Instructions for the task — Write out again only the lines that run from the start of the entries to the line containing "We ran r2SCAN+rVV10 on H6Mg2Ru", both included.

Input for this task —

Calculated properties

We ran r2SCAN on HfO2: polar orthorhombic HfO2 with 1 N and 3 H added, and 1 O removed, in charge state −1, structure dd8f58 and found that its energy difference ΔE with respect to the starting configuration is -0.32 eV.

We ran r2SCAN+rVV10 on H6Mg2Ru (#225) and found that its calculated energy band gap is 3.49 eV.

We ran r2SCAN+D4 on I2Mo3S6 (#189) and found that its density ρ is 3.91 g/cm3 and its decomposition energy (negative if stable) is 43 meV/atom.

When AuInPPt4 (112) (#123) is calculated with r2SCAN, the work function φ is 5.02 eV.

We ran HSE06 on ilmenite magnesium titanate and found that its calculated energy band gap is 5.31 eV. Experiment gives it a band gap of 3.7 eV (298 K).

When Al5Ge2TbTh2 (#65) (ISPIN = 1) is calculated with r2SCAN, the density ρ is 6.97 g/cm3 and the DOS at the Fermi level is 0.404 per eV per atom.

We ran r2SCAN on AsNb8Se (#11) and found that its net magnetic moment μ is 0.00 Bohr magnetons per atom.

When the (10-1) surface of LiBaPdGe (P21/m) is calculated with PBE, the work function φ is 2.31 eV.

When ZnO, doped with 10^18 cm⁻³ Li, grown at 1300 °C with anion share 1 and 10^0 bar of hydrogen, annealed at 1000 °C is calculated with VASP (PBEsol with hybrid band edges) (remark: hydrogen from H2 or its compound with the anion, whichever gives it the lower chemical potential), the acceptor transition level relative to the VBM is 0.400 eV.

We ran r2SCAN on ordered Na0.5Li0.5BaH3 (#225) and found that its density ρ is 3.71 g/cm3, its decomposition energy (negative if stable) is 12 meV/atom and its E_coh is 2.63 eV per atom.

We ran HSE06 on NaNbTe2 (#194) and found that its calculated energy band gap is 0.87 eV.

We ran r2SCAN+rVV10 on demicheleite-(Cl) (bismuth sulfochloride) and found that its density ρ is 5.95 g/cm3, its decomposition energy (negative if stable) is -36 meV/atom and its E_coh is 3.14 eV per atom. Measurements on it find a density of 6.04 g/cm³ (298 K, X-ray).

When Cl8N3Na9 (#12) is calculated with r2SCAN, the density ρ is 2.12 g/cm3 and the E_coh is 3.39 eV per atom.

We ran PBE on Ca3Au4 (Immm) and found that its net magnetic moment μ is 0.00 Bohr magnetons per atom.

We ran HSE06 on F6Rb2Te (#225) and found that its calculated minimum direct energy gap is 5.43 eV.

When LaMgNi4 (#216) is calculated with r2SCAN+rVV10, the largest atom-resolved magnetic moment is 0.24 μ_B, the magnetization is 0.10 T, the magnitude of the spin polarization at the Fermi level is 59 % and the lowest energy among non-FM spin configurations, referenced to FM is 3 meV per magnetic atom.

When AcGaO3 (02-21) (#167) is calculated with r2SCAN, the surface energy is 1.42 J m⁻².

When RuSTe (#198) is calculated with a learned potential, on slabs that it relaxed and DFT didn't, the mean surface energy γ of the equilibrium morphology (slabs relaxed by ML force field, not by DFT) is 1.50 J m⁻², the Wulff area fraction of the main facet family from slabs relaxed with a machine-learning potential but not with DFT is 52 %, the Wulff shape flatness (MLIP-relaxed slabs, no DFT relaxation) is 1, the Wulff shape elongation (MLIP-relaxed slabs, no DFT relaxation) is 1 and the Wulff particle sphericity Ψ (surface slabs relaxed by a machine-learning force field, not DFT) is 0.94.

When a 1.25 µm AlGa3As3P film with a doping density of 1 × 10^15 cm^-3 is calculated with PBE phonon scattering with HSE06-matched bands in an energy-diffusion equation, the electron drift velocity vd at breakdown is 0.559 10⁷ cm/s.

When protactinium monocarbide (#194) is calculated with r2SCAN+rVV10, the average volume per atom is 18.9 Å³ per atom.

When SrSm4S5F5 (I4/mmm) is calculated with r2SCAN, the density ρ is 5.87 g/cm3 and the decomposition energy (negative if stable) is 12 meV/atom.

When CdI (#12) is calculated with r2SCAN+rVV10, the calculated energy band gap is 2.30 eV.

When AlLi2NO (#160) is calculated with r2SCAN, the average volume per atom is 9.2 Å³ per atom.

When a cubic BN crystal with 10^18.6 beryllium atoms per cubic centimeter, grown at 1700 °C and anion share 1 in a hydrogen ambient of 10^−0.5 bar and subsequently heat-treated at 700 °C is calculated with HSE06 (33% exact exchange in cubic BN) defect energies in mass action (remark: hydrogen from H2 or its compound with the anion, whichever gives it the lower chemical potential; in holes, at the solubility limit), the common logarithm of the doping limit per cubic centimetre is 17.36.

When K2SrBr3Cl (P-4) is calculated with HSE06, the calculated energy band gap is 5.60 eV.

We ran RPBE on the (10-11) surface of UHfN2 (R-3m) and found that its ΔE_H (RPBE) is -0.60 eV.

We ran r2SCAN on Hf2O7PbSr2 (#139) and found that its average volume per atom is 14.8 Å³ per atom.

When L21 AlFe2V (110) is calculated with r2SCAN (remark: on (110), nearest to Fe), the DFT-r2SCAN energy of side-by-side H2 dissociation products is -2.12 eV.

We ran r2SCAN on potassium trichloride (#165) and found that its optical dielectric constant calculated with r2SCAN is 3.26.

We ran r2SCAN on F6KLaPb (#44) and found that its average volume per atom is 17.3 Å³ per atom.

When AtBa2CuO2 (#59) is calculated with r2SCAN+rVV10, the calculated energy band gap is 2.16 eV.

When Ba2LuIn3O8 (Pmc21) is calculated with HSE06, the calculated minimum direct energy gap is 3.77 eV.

Solution to the exercise —
Calculated properties

We ran r2SCAN on HfO2: polar orthorhombic HfO2 with 1 N and 3 H added, and 1 O removed, in charge state −1, structure dd8f58 and found that its energy difference ΔE with respect to the starting configuration is -0.32 eV.

We ran r2SCAN+rVV10 on H6Mg2Ru (#225) and found that its calculated energy band gap is 3.49 eV.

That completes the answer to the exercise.